◆ **Exercise**:
Beginning at the top of the data below, write out every line exactly until you reach the line with "When K1 S2 Si1", and include that line.

Records from a collection:
■ ■ ■ ■ ■ ■ ■

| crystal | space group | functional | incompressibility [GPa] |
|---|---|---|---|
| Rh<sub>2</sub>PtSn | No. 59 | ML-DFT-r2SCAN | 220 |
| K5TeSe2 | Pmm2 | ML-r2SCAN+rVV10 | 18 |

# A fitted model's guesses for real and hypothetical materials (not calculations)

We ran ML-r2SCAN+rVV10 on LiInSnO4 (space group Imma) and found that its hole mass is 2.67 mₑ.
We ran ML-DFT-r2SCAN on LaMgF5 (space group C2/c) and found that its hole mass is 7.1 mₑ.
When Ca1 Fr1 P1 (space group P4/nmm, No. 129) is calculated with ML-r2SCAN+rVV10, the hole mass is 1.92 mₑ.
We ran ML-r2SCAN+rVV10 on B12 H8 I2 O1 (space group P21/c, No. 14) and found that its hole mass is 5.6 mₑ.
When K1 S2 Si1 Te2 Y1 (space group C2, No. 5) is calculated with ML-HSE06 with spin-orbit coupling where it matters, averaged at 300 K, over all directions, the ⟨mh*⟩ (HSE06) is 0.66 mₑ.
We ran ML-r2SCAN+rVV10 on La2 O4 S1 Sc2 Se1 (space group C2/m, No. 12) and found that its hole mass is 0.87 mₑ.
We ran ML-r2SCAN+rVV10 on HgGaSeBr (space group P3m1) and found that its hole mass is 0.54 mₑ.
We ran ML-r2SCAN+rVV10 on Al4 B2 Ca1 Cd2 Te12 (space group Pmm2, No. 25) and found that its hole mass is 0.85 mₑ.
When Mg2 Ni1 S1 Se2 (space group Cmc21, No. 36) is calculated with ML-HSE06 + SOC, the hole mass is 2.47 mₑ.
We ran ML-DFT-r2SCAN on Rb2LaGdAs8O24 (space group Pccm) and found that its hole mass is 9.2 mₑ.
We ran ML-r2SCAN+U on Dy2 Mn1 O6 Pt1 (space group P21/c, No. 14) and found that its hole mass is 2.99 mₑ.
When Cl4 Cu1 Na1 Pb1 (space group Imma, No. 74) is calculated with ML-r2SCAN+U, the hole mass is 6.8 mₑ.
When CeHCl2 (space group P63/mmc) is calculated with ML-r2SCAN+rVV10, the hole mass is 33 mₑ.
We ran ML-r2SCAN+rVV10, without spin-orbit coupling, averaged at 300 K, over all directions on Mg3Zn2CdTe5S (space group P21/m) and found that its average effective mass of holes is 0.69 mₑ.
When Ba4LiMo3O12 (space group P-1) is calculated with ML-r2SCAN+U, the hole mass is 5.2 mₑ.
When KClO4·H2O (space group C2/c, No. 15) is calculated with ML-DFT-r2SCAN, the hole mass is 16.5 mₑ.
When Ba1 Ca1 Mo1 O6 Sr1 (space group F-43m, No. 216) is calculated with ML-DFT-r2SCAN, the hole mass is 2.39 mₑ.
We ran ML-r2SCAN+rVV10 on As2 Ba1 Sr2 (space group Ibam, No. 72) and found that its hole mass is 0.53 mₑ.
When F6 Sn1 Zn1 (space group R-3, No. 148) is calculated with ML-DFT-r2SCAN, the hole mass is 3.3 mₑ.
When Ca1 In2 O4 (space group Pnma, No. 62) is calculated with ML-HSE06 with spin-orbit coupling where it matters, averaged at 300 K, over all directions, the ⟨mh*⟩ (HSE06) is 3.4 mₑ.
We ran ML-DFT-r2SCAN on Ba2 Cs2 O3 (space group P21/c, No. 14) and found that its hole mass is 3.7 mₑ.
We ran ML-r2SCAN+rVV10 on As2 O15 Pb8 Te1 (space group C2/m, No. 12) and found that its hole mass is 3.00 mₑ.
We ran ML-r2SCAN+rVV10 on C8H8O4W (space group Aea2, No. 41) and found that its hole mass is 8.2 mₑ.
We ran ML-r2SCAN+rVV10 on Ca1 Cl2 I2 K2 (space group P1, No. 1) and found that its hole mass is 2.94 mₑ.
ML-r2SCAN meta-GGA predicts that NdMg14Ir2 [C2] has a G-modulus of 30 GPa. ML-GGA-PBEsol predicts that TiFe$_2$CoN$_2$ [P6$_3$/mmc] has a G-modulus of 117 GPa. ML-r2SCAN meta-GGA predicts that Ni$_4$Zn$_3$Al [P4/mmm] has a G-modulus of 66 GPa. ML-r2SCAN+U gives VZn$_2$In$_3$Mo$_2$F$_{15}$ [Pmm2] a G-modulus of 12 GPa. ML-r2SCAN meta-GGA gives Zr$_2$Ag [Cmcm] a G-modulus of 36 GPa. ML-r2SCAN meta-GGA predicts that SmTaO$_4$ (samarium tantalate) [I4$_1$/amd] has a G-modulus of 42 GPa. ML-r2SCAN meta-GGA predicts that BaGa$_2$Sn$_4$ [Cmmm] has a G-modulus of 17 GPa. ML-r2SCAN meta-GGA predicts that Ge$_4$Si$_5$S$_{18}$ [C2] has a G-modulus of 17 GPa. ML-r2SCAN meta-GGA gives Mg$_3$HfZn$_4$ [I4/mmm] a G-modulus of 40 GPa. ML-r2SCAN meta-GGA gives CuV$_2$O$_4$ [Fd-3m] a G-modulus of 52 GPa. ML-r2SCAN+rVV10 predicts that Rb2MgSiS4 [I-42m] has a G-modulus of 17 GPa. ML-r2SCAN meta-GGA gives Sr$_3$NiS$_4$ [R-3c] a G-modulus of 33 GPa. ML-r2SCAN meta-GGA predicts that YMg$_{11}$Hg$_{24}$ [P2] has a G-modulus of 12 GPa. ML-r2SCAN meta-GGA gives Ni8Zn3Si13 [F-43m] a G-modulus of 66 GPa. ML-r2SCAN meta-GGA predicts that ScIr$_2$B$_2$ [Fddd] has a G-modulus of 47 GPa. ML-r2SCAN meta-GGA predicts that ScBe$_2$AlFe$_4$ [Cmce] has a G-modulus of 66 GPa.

■ ■ ■ ■ ■ ■ ■

◆ **Problem solution**:
| crystal | space group | functional | incompressibility [GPa] |
|---|---|---|---|
| Rh<sub>2</sub>PtSn | No. 59 | ML-DFT-r2SCAN | 220 |
| K5TeSe2 | Pmm2 | ML-r2SCAN+rVV10 | 18 |

# A fitted model's guesses for real and hypothetical materials (not calculations)

We ran ML-r2SCAN+rVV10 on LiInSnO4 (space group Imma) and found that its hole mass is 2.67 mₑ.
We ran ML-DFT-r2SCAN on LaMgF5 (space group C2/c) and found that its hole mass is 7.1 mₑ.
When Ca1 Fr1 P1 (space group P4/nmm, No. 129) is calculated with ML-r2SCAN+rVV10, the hole mass is 1.92 mₑ.
We ran ML-r2SCAN+rVV10 on B12 H8 I2 O1 (space group P21/c, No. 14) and found that its hole mass is 5.6 mₑ.
When K1 S2 Si1 Te2 Y1 (space group C2, No. 5) is calculated with ML-HSE06 with spin-orbit coupling where it matters, averaged at 300 K, over all directions, the ⟨mh*⟩ (HSE06) is 0.66 mₑ.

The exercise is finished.